◆ Task item
For the data below, restate word for word only the lines from the line containing "Answer: thermochemical threshold" through the line containing "A: The volume", both ends included.

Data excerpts
※
Q: What does r2SCAN+rVV10 give for the reaction O-[C3H9Si]* + MoCl5 → O-MoCl4* + [C3H9Si]Cl at a full inhibitor layer of (dimethylamino)trimethylsilane (bound by SiMe3(NMe2) + H* → SiC3H9* + C2H7N; 2.7 per nm²), less one molecule per cell, on non-crystalline Al₂O₃ with 7.2 surface OH groups per square nanometer (1.11 nm² cell) (remark: one patch of a glass that a learned potential made; the slab has a lower form)?
A: The Bader charge of the reacting O atom at the transition state is -1.30 e, the Bader charge of the reacting Si atom at the transition state is 2.88 e, the Bader charge of the reacting Mo atom at the transition state is 2.21 e and the Bader charge of the reacting Cl atom at the transition state is -0.60 e.

Task: estimate the LAK on r2SCAN geometries result for a Ga atom (bonded to 4 O; 3.21 Å from the defect) at an O vacancy holding one H (charge -1; as H on metal; the missing O was bonded to 1 Ga and 2 Zn; nearest metals Zn at 1.6 Å, Ga at 1.7 Å, Zn at 2.1 Å, Zn at 2.8 Å and Zn at 3.7 Å) in amorphous InGaZnO4 of low density (5.24 g/cm³) (remark: such values missed their lab check; a learned potential made the glass; it may ionize in a larger cell; metals trap two of the electrons, and in HSE06 such forms are almost never as stable as charge +1).
Answer: quadrupole coupling C_Q of ⁷¹Ga -10.9 MHz

Task: estimate the RPBE//r2SCAN+rVV10 result for the etch step (*Si)2GeF2 + H(g) → (*Si)GeHF2 + *Si• (H• breaking the Ge-Si back bond, from the Ge side; once the site has reacted with 1 F2) on F-terminated Si₀.₅Ge₀.₅(100)-(2×1) surface with one F per dimer atom (at a site where one Ge atom starts bonded to F at 1.72, F at 1.77, Si at 2.39, Si at 2.40 Å, 1.22 nm² cell) (remark: not checked against measurements; one random arrangement of the alloy).
Answer: reaction energy (from the separated reactants to the product) -1.04 eV

Q: What does ωB97M-V//ωB97X-D3(BJ) give for gaseous Mo(OMe) (name: methoxomolybdenum)?
A: The change in the cation's energy on relaxing from the neutral's geometry is -0.13 eV and the change in the anion's energy on relaxing from the neutral's geometry is -0.03 eV.

Q: What does ωB97M-V/C-PCM//B3LYP-D4 with no outer waters give for the aqueous half-reaction [RuO2F2(OH)]⁻ + H2O + 2 H⁺ + 2 e⁻ ⇌ [RuF2(OH)3(H2O)]⁻ (remark: the same calculation in ωB97M-V/SMD missed its lab check)?
A: The standard reduction potential vs SHE is 1.20 V.

Q: What does r2SCAN+rVV10 give for the removal of one surface atom as SiH2(g) on clean (2×2) adatom-reconstructed Si(111) surface, with rest atoms, after uptake of 5.2 H atoms/nm² (1.53 nm² cell) (remark: not checked against measurements; a rebuilt layer, which a real surface needn't reach; an upper bound)?
A: The removal energy (at the easiest site found, with any ligands taken from the surface) is 5.24 eV.

Q: What does r2SCAN on HSE06 geometries give for a vacancy of Ga next to a vacancy of P in zinc-blende GaP (F-43m) (charge +1, spin 1/2, about Cs symmetry, nucleus: P with 4 Ga at 2.36 to 2.38 Å, 3.84 Å from the atom with the most spin) (remark: the isotropic part lacks core polarization)?
A: The isotropic ³¹P hyperfine coupling a is 38.1 MHz and the axial ³¹P hyperfine coupling b (A∥ = a + 2b) is 16.4 MHz.

Task: estimate the LAK on r2SCAN geometries result for the O atom (of those within 4 Å) whose 1s level changes most at an O vacancy holding two H (charge 0) in amorphous In-Ga-Zn oxide (In:Ga:Zn = 1:3:6) (remark: such values missed their lab check; a learned potential made the glass; some sites include a lasting rearrangement of the glass).
Answer: size of the quadrupole coupling C_Q of ¹⁷O (mean over 4 sites) 3.16 MHz, size of the quadrupole coupling C_Q of ¹⁷O (lowest of 4 sites) 2.44 MHz, size of the quadrupole coupling C_Q of ¹⁷O (highest of 4 sites) 4.14 MHz and scatter (1σ) of the size of the quadrupole coupling C_Q of ¹⁷O (over 4 sites) 0.74 MHz

Task: estimate the DFT-HSE06 result for (B, Gd)-codoped w-AlN with B on 16.7% and Gd on 16.7% of cation sites (stress-free, one quasi-random Al32B8Gd8N48 cell).
Answer: longitudinal sound speed along c at open circuit 8.22 km/s

Q: What does r2SCAN+rVV10 give for free-standing monolayer GeSe (puckered) (remark: such values missed their lab check)?
A: The valence band maximum relative to the vacuum level is -4.99 eV.

Task: estimate the rev-vdW-DF2 on r2SCAN+rVV10 geometries result for the reaction Hf-O + HCl → Hf-Cl + H-O of one molecule with one Hf-O bond in amorphous HfSiO4 (at one 1.99 Å bond picked for a low transition state, with the attacked Hf bonded to 5 O, and the leaving O to 1 Si and 1 Hf at an angle of 109° to the bond) (remark: not checked against measurements; a learned potential made the glass; the search is unsure in glasses with a metal).
Answer: energy of the molecule beside the bond before it reacts (relative to the free gas and the empty glass) -0.42 eV

Q: What does r2SCAN+rVV10 give for the reaction Ru(EtCp)2 → C14H17Ru* + H* (by C-H scission; Ru(EtCp)2 = bis(ethylcyclopentadienyl)ruthenium) at a full inhibitor layer of aniline (bound by aniline → C6H6N* + ½ H2; 2.0 per nm²) on bare Co(0001) (1.47 nm² cell) (remark: the inhibitors move aside, over an unknown barrier)?
A: The reacting C-H distance at the transition state is 1.57 Å, the reacting H-Co distance at the transition state is 1.57 Å and the reacting C-Co distance at the transition state is 2.01 Å.

Task: estimate the r2SCAN-D4//ωB97X-D3(BJ) result for the gas-phase dissociative ionization e⁻ + AlMe2(Me-amd) → AlMe2 + Me-amd⁺ (rearranged) + 2 e⁻ (Me-amd: N,N'-dimethylacetamidinato) (remark: not checked against measurements).
Answer: thermochemical threshold energy at 0 K 13.14 eV

Q: What does r2SCAN+rVV10 give for m-HfO₂ (P21/c) (clamped to the polar phase's (011) plane at +1% biaxial strain, in its own lowest orientation)?
A: The volume per cation site is 34.06 Å³ and the mean in-plane stress (positive if tensile) is -0.6 GPa.

Q: What does ωB97M-V/SMD//B3LYP-D4 with no outer waters give for aqueous-phase [Si(C₂O₄)₂(OH)(H₂O)]− (octahedral, singlet, ligand bound by 4 carboxyl O; ligand, in any protonation state: oxalate)?
A: The intrinsic atomic orbital charge on Si is 1.86 e, the mean intrinsic atomic orbital charge per oxalate ligand is -1.29 e, the intrinsic atomic orbital charge on the hydroxide ligand is -0.53 e, the intrinsic atomic orbital charge on the water ligand is 0.25 e and the intrinsic atomic orbital charge on the most positive H is 0.458 e.

Task: estimate the RPBE-D3//r2SCAN+rVV10 result for SiMe3(NMe2) adsorbed on hydroxylated rutile SnO2(110), with 4.7 terminal OH and 4.7 bridging OH per nm² (coverage 0.78 per nm², intact) (remark: not checked against measurements; depends on the slab's thickness).
Answer: adsorption energy (negative if bound) -0.73 eV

First-principles data

Q: What does DD-r2SCANH give for Ag substituting for Na (AgNa) in NaBa3BiO6 in No. 167 (sublattice concentration 1/4)?
A: The calculated largest Eg near the Fermi energy is 3.956 eV and the calculated E_gap (HOMO-LUMO) is 3.956 eV.

Task: estimate the HSE result for Ni3Co2Pt in Pm.
Answer: net magnetic moment μ 1.15 μ_B/atom

Q: What does r²SCAN give for Nb substituting for Hf (NbHf) in Hf4CuSi in No. 124 (sublattice concentration 1/16)?
A: The energy of substitution is 0.11 eV.

Q: What does r²SCAN give for Fe2Pt3Ni4 in No. 12?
※
◆ Written reply
Answer: thermochemical threshold energy at 0 K 13.14 eV

Q: What does r2SCAN+rVV10 give for m-HfO₂ (P21/c) (clamped to the polar phase's (011) plane at +1% biaxial strain, in its own lowest orientation)?
A: The volume per cation site is 34.06 Å³ and the mean in-plane stress (positive if tensile) is -0.6 GPa.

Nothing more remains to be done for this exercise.